Set down, please, exactly the lines below that run from the line with "Bi2Mo2O9; Pbcn, #60;" to the line with "Cu2Al2SeS3; C2, #5;", both lines included.

Raw data:
▬▬▬▬▬▬

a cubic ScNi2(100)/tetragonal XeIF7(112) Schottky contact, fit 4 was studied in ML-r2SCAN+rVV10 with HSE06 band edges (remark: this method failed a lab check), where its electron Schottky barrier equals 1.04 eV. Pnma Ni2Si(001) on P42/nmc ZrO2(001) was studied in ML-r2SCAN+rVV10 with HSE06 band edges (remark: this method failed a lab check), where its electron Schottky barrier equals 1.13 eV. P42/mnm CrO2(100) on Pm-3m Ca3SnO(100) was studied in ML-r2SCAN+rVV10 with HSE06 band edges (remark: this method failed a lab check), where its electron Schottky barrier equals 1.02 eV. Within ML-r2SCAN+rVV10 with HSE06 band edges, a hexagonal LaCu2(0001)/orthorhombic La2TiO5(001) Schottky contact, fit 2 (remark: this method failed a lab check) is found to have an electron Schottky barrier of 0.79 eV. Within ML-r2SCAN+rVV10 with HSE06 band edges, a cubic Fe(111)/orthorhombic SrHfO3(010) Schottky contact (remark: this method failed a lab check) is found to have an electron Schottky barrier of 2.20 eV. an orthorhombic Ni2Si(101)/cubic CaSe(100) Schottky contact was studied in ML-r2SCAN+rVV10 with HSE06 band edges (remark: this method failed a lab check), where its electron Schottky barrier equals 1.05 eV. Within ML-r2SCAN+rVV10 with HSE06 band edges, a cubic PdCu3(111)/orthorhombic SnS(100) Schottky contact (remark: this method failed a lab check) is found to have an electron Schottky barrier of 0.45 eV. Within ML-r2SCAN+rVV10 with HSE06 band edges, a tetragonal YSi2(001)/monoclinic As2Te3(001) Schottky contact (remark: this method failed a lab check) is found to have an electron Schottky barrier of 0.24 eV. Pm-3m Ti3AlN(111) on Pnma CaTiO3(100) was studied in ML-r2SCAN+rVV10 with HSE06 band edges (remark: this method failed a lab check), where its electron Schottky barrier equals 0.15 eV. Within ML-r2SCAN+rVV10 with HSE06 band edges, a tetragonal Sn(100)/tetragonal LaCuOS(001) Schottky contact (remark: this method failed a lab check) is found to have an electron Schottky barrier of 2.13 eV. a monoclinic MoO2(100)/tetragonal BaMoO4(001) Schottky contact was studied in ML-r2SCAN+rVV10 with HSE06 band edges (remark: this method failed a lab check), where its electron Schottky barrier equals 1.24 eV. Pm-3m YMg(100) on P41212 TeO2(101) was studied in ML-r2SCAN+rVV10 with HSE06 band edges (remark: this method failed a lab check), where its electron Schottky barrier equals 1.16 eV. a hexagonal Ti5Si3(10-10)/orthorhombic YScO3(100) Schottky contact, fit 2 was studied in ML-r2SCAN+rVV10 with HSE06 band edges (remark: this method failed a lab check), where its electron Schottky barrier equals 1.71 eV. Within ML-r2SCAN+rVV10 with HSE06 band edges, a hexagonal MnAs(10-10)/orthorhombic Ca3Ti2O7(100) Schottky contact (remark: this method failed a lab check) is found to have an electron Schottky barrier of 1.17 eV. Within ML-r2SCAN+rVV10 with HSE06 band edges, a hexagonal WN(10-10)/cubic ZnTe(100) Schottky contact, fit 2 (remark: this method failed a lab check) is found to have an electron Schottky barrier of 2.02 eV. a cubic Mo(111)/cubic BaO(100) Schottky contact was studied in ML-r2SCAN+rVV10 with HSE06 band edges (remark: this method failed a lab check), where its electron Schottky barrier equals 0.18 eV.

▬▬▬▬▬▬

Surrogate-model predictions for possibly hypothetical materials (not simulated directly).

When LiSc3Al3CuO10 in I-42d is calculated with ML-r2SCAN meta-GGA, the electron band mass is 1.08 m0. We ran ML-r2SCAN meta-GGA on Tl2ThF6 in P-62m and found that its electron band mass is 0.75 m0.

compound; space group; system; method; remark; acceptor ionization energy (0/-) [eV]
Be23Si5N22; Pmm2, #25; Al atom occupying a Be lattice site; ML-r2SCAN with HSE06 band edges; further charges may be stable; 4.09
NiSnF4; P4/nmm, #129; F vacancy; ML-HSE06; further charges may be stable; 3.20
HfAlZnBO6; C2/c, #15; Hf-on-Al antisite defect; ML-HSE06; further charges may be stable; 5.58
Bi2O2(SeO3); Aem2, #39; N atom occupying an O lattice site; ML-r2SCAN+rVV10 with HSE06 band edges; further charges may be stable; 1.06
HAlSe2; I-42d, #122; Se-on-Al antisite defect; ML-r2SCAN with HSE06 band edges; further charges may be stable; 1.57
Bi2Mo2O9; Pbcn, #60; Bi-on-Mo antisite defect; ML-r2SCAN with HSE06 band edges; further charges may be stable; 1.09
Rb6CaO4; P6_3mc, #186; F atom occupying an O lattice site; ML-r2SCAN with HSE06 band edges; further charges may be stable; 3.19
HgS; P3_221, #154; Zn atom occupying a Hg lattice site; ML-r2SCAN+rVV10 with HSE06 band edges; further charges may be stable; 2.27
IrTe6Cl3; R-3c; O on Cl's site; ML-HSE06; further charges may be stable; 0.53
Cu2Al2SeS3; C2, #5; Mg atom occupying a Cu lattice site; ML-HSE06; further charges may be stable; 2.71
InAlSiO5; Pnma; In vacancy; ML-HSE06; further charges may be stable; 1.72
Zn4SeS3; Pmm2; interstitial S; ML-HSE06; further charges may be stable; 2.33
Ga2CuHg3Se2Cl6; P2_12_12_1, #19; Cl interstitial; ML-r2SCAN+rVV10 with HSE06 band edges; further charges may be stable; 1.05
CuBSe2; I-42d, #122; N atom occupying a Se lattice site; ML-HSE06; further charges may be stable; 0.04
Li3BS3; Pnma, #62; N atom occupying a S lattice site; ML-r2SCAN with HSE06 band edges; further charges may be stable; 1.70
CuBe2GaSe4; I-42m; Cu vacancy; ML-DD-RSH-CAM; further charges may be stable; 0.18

▬▬▬▬▬▬

Result of this task:
Bi2Mo2O9; Pbcn, #60; Bi-on-Mo antisite defect; ML-r2SCAN with HSE06 band edges; further charges may be stable; 1.09
Rb6CaO4; P6_3mc, #186; F atom occupying an O lattice site; ML-r2SCAN with HSE06 band edges; further charges may be stable; 3.19
HgS; P3_221, #154; Zn atom occupying a Hg lattice site; ML-r2SCAN+rVV10 with HSE06 band edges; further charges may be stable; 2.27
IrTe6Cl3; R-3c; O on Cl's site; ML-HSE06; further charges may be stable; 0.53
Cu2Al2SeS3; C2, #5; Mg atom occupying a Cu lattice site; ML-HSE06; further charges may be stable; 2.71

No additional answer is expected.